• [WHAT YOU SHOULD DO] Print nothing but the lines below starting at the line that holds "Ca 0.014 10.762 14.906" and ending at the line that holds "Si 0.825 3.855 18.454", including both, each exactly as written.

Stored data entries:
Relaxed surfaces of Ca2Au6Si3 (R-3c)

Miller indices refer to the conventional cell with roughly a = 8.2 Å, c = 21.4 Å. A slab's termination, or an adsorbate's site, needn't be the most stable one. Unless it was free, the lattice is the bulk crystal's, which may come from another functional.

A (01-12) slab (48 Au, 16 Ca and 24 Si atoms), relaxed in r2SCAN:
88
Lattice="8.2778 0 0 0 16.9205 0 0 0 26.8508" pbc="T T F"
Si 6.762 4.24 7.66
Si 5.271 16.809 7.798
Au 6.648 1.844 8.293
Au 2.462 5.467 8.44
Au 5.262 6.021 8.399
Au 1.9 9.656 8.372
Au 2.411 14.009 8.425
Au 1.317 1.362 8.472
Si 0.684 3.724 8.469
Si 2.985 16.402 8.45
Si 3.42 7.739 8.576
Si 1.01 11.946 8.62
Au 5.271 14.466 8.66
Au 7.402 10.254 8.787
Ca 3.955 2.769 9.225
Ca 8.214 7.034 9.271
Ca 4.271 11.276 9.325
Ca 8.161 15.437 9.257
Au 5.558 8.525 9.806
Au 6.883 12.761 9.992
Au 6.727 4.27 10.185
Au 5.579 0.088 10.285
Au 2.745 0.2 10.803
Au 1.25 4.409 10.825
Au 2.888 8.576 10.871
Au 1.335 12.861 10.87
Ca 8.169 1.655 11.376
Ca 4.157 5.842 11.386
Ca 4.161 14.336 11.495
Ca 0.046 10.095 11.554
Si 4.924 9.403 12.242
Au 2.926 2.728 12.327
Au 1.138 6.986 12.324
Au 6.684 7.631 12.34
Si 7.523 13.577 12.339
Si 7.487 5.247 12.356
Au 2.996 11.225 12.376
Au 5.73 11.774 12.434
Au 1.181 15.42 12.385
Si 4.853 0.96 12.462
Au 5.624 3.335 12.551
Au 6.752 15.933 12.592
Si 1.548 4.521 13.392
Si 2.648 8.738 13.399
Si 2.591 0.25 13.459
Si 1.491 12.954 13.451
Au 6.792 1.437 14.299
Au 5.665 5.759 14.259
Si 7.563 3.811 14.388
Au 6.687 9.918 14.416
Au 1.213 2.044 14.523
Au 2.958 6.272 14.465
Si 4.894 8.115 14.511
Au 1.142 10.467 14.475
Au 5.732 14.061 14.511
Au 3.001 14.706 14.526
Si 4.93 16.445 14.495
Si 7.492 12.289 14.609
Ca 4.093 11.597 15.297
Ca 8.256 7.356 15.356
Ca 4.248 3.116 15.474
Ca 8.26 15.85 15.465
Au 2.889 0.363 16.026
Au 1.394 4.572 16.048
Au 2.804 8.831 15.981
Au 1.25 13.116 15.979
Au 6.838 4.683 16.566
Au 5.69 0.502 16.666
Au 5.533 8.931 16.859
Au 6.858 13.167 17.045
Ca 8.146 10.416 17.526
Ca 0.184 2.002 17.626
Ca 4.255 6.255 17.594
Ca 4.203 14.658 17.58
Au 5.014 11.438 18.064
Au 7.145 7.227 18.19
Si 3.129 9.746 18.23
Si 0.719 13.953 18.274
Si 3.455 1.048 18.381
Au 2.822 3.409 18.379
Si 1.154 5.29 18.401
Au 1.728 7.683 18.426
Au 1.677 16.225 18.411
Au 2.238 12.036 18.478
Au 7.154 15.671 18.451
Au 5.769 2.927 18.557
Si 7.146 4.883 19.053
Si 5.655 0.531 19.191

A (01-12) slab (24 Au, 8 Ca and 12 Si atoms), relaxed in r2SCAN with the first 18 atoms held:
44
Lattice="8.2778 0 0 0 8.4602 0 0 0 25.948" pbc="T T F"
Au 2.746 0.322 10.764
Au 1.393 4.552 10.764
Ca 0 1.7 11.508
Ca 4.139 5.93 11.508
Au 2.908 2.787 12.338
Au 1.231 7.017 12.338
Si 4.878 0.994 12.369
Si 7.539 5.224 12.369
Au 5.654 3.347 12.523
Au 6.762 7.578 12.523
Si 2.661 0.271 13.425
Si 1.478 4.501 13.425
Au 6.762 1.424 14.328
Au 5.654 5.654 14.328
Au 1.231 1.985 14.513
Si 7.539 3.778 14.481
Au 2.908 6.215 14.513
Si 4.878 8.008 14.481
Si 7.006 4.224 7.669
Si 5.411 8.454 7.669
Au 6.831 1.851 8.326
Au 5.585 6.081 8.326
Au 1.461 1.536 8.45
Si 0.984 3.918 8.411
Au 2.678 5.766 8.45
Si 3.155 8.148 8.411
Ca 4.112 2.859 9.285
Ca 0.027 7.089 9.285
Au 5.574 0.044 10.188
Au 6.843 4.275 10.188
Ca 4.143 3.131 15.318
Ca 8.274 7.361 15.318
Au 2.92 0.375 16
Au 1.219 4.605 16
Au 5.666 0.33 16.792
Au 6.751 4.56 16.792
Ca 8.204 1.938 17.53
Ca 4.212 6.168 17.53
Au 5.109 2.836 18.072
Au 7.308 7.067 18.072
Si 3.185 1.34 18.254
Si 0.954 5.57 18.254
Au 2.342 3.605 18.467
Au 1.797 7.835 18.467

A (10-14) slab (36 Au, 12 Ca and 18 Si atoms), relaxed in r2SCAN:
66
Lattice="8.2778 0 0 0 11.8363 0 0 0 26.8368" pbc="T T F"
Ca 3.971 1.138 7.8
Ca 4.307 7.056 7.8
Au 2.502 3.887 8.013
Au 5.137 4.023 7.976
Au 5.775 9.805 8.013
Au 3.141 9.941 7.976
Si 0.825 2.063 8.383
Si 7.452 7.982 8.383
Au 6.76 0.392 9.112
Au 1.518 6.31 9.112
Si 6.926 2.942 9.15
Au 7.006 5.701 9.239
Si 1.351 8.86 9.15
Au 1.272 11.619 9.239
Si 0.739 4.073 9.946
Si 7.538 9.991 9.946
Au 2.581 2.016 10.387
Au 5.697 7.934 10.387
Ca 4.086 4.935 10.7
Ca 4.192 10.853 10.7
Au 5.328 2.004 10.884
Au 2.95 7.922 10.884
Au 7.079 4.071 11.699
Au 1.199 9.989 11.699
Ca 8.264 1.075 11.931
Ca 0.014 6.993 11.931
Au 1.545 3.908 12.294
Au 6.732 9.826 12.294
Si 3.429 1.92 12.707
Si 4.849 7.839 12.707
Au 5.546 0.326 13.336
Au 2.731 6.244 13.336
Si 5.666 2.959 13.418
Si 2.612 8.877 13.418
Au 5.546 5.592 13.5
Au 2.731 11.51 13.5
Si 3.429 3.998 14.13
Si 4.849 9.916 14.13
Au 1.545 2.01 14.543
Au 6.732 7.928 14.543
Ca 8.264 4.843 14.906
Ca 0.014 10.762 14.906
Au 7.079 1.847 15.137
Au 1.199 7.765 15.137
Au 5.328 3.914 15.952
Au 2.95 9.832 15.952
Ca 4.086 0.983 16.137
Ca 4.192 6.901 16.137
Au 2.581 3.902 16.45
Au 5.697 9.82 16.45
Si 0.739 1.845 16.891
Si 7.538 7.763 16.891
Au 7.006 0.218 17.598
Au 1.272 6.136 17.598
Si 6.926 2.976 17.687
Au 6.76 5.526 17.725
Si 1.351 8.894 17.687
Au 1.518 11.445 17.725
Si 0.825 3.855 18.454
Si 7.452 9.773 18.454
Au 2.502 2.032 18.824
Au 5.775 7.95 18.824
Au 5.137 1.895 18.861
Au 3.141 7.813 18.861
Ca 3.971 4.78 19.037
Ca 4.307 10.698 19.037

A (10-10) slab (60 Au, 20 Ca and 30 Si atoms), relaxed in r2SCAN:
110
Lattice="8.2778 0 0 0 20.9431 0 0 0 26.7979" pbc="T T F"
Si 4.834 5.194 7.684
Si 3.444 15.666 7.684
Au 2.87 3.755 8.428
Au 5.408 14.227 8.428
Au 5.667 3.115 8.512
Au 2.899 6.515 8.532
Au 5.484 10.172 8.507
Au 2.611 13.587 8.512
Au 5.379 16.987 8.532
Au 2.794 20.644 8.507
Au 5.545 0.315 8.729
Si 1.508 1.768 8.749
Ca 8.264 4.993 8.71
Au 2.733 10.787 8.729
Si 6.77 12.24 8.749
Ca 0.014 15.464 8.71
Au 5.725 7.196 8.777
Ca 0.01 8.998 8.795
Au 2.552 17.667 8.777
Ca 8.267 19.469 8.795
Si 7.508 1.739 9.476
Si 3.596 8.649 9.542
Si 0.769 12.211 9.476
Si 4.682 19.121 9.542
Au 1.599 7.433 10.826
Au 6.679 17.904 10.826
Au 1.401 0.327 10.949
Au 1.489 3.225 10.915
Au 6.877 10.799 10.949
Au 6.789 13.696 10.915
Ca 4.172 1.654 11.041
Ca 4.233 5.303 11.047
Ca 4.105 12.125 11.041
Ca 4.044 15.775 11.047
Au 6.921 3.51 11.144
Au 7.187 6.656 11.126
Si 5.645 8.659 11.095
Au 1.356 13.981 11.144
Au 1.091 17.127 11.126
Si 2.633 19.131 11.095
Au 1.336 10.393 11.201
Au 6.942 20.865 11.201
Si 0.867 5.293 12.095
Si 7.411 15.764 12.095
Si 3.346 8.782 12.209
Si 4.932 19.253 12.209
Au 5.442 7.223 13.333
Au 5.506 10.133 13.272
Au 2.836 17.694 13.333
Au 2.771 20.605 13.272
Ca 0.064 1.849 13.386
Au 2.7 3.784 13.408
Si 6.936 5.236 13.399
Au 2.7 6.687 13.39
Ca 0.064 8.623 13.412
Ca 8.214 12.321 13.386
Au 5.578 14.256 13.408
Si 1.341 15.707 13.399
Au 5.578 17.159 13.39
Ca 8.214 19.094 13.412
Au 5.506 0.339 13.526
Au 5.442 3.249 13.465
Au 2.771 10.81 13.526
Au 2.836 13.721 13.465
Si 3.346 1.69 14.589
Si 4.932 12.162 14.589
Si 0.867 5.179 14.703
Si 7.411 15.65 14.703
Au 1.336 0.078 15.597
Au 6.942 10.55 15.597
Si 5.645 1.812 15.703
Au 7.187 3.816 15.672
Au 6.921 6.962 15.654
Si 2.633 12.284 15.703
Au 1.091 14.287 15.672
Au 1.356 17.434 15.654
Ca 4.233 5.168 15.751
Ca 4.172 8.818 15.757
Au 1.401 10.144 15.849
Ca 4.044 15.64 15.751
Ca 4.105 19.29 15.757
Au 6.877 20.616 15.849
Au 1.489 7.247 15.883
Au 6.789 17.718 15.883
Au 1.599 3.039 15.971
Au 6.679 13.51 15.971
Si 3.596 1.823 17.256
Si 7.508 8.732 17.322
Si 4.682 12.294 17.256
Si 0.769 19.204 17.322
Ca 0.01 1.474 18.003
Au 5.725 3.276 18.021
Si 1.508 8.703 18.049
Ca 8.267 11.945 18.003
Au 2.552 13.747 18.021
Si 6.77 19.175 18.049
Ca 8.264 5.479 18.088
Au 5.545 10.156 18.069
Ca 0.014 15.95 18.088
Au 2.733 20.628 18.069
Au 5.484 0.299 18.291
Au 2.899 3.957 18.266
Au 5.667 7.356 18.286
Au 2.794 10.771 18.291
Au 5.379 14.428 18.266
Au 2.611 17.828 18.286
Au 2.87 6.716 18.37
Au 5.408 17.188 18.37
Si 4.834 5.277 19.114
Si 3.444 15.749 19.114

A (11-26) slab (48 Au, 16 Ca and 24 Si atoms), relaxed in r2SCAN:
88
Lattice="11.8363 0 0 -5.7891 13.1168 0 0 0 24.9303" pbc="T T F"
Si 4.256 2.073 7.41
Si 9.883 0.413 7.871
Au 6.643 2.915 7.949
Si 9.106 2.793 8.063
Au -0.1 2.888 8.117
Au -0.64 7.593 8.054
Au -3.735 11.168 8.238
Ca 4.878 10.123 8.349
Ca -0.784 10.482 8.26
Au 2.191 11.7 8.317
Au 4.262 7.113 8.414
Ca 1.467 5.666 8.509
Ca 7.096 5.832 8.548
Au 1.893 8.971 8.648
Au 0.349 0.176 8.71
Au 5.71 0.338 8.734
Au 4.273 4.252 8.667
Si 3.141 0.179 8.795
Si 2.18 2.454 8.824
Au -1.67 4.94 9.042
Au -3.359 8.674 9.073
Si 8.033 0.964 9.443
Si -1.747 7.108 10.241
Au 4.241 12.433 10.348
Au 8.174 3.404 10.523
Au 6.054 8.095 10.517
Si 3.197 8.023 10.612
Si 4.24 5.729 10.716
Au 2.304 3.888 10.914
Au -1.522 12.243 10.865
Au 2.173 1.072 11.028
Ca -0.8 2.199 11.02
Ca 5.148 2.303 11.03
Au 0.583 7.828 10.968
Ca -4.544 11.039 11.116
Ca 1.388 11.007 11.217
Au -1.651 9.48 11.38
Au -0.115 5.146 11.697
Au 6.498 5.409 11.68
Si 8.108 7.511 11.697
Au 4.301 9.941 11.692
Si 9.133 5.245 11.812
Au 8.132 0.919 11.89
Si 2.164 6.188 12.148
Si 4.399 12.38 12.782
Au 4.22 4.533 13.041
Si 3.219 0.207 13.118
Au 0.631 0.306 13.233
Au 2.262 8.628 13.238
Si -1.545 11.057 13.233
Au 5.854 0.043 13.25
Au -3.622 9.089 13.551
Ca 5.176 7.562 13.713
Ca -0.729 7.529 13.814
Ca 7.204 3.149 13.901
Ca 1.316 3.252 13.91
Au -1.657 4.379 13.903
Au 10.049 1.564 14.016
Au 5.98 10.741 13.962
Au 8.085 6.325 14.065
Si 2.323 12.84 14.215
Si 3.367 10.545 14.318
Au 4.178 2.048 14.407
Au 0.509 10.474 14.413
Au 2.322 6.136 14.582
Si -3.526 11.461 14.689
Si 4.319 4.487 15.487
Au 2.186 0.512 15.888
Au -1.914 9.895 15.857
Si 10.172 2.998 16.106
Si 9.211 5.273 16.135
Au 6.642 5.114 16.197
Au 0.167 5.276 16.22
Au 8.08 1.2 16.263
Au 4.67 9.598 16.283
Ca -0.533 12.736 16.382
Ca 5.097 12.902 16.422
Au 2.301 11.456 16.516
Au 4.372 6.869 16.613
Ca 1.685 8.446 16.581
Au -1.538 7.401 16.692
Ca 7.347 8.087 16.671
Au 0.616 2.564 16.813
Si 3.246 2.658 16.867
Au -4.633 10.975 16.877
Au 5.71 2.537 16.981
Si 2.47 5.039 17.059
Si 8.097 3.378 17.52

• [THE ANSWER]
Ca 0.014 10.762 14.906
Au 7.079 1.847 15.137
Au 1.199 7.765 15.137
Au 5.328 3.914 15.952
Au 2.95 9.832 15.952
Ca 4.086 0.983 16.137
Ca 4.192 6.901 16.137
Au 2.581 3.902 16.45
Au 5.697 9.82 16.45
Si 0.739 1.845 16.891
Si 7.538 7.763 16.891
Au 7.006 0.218 17.598
Au 1.272 6.136 17.598
Si 6.926 2.976 17.687
Au 6.76 5.526 17.725
Si 1.351 8.894 17.687
Au 1.518 11.445 17.725
Si 0.825 3.855 18.454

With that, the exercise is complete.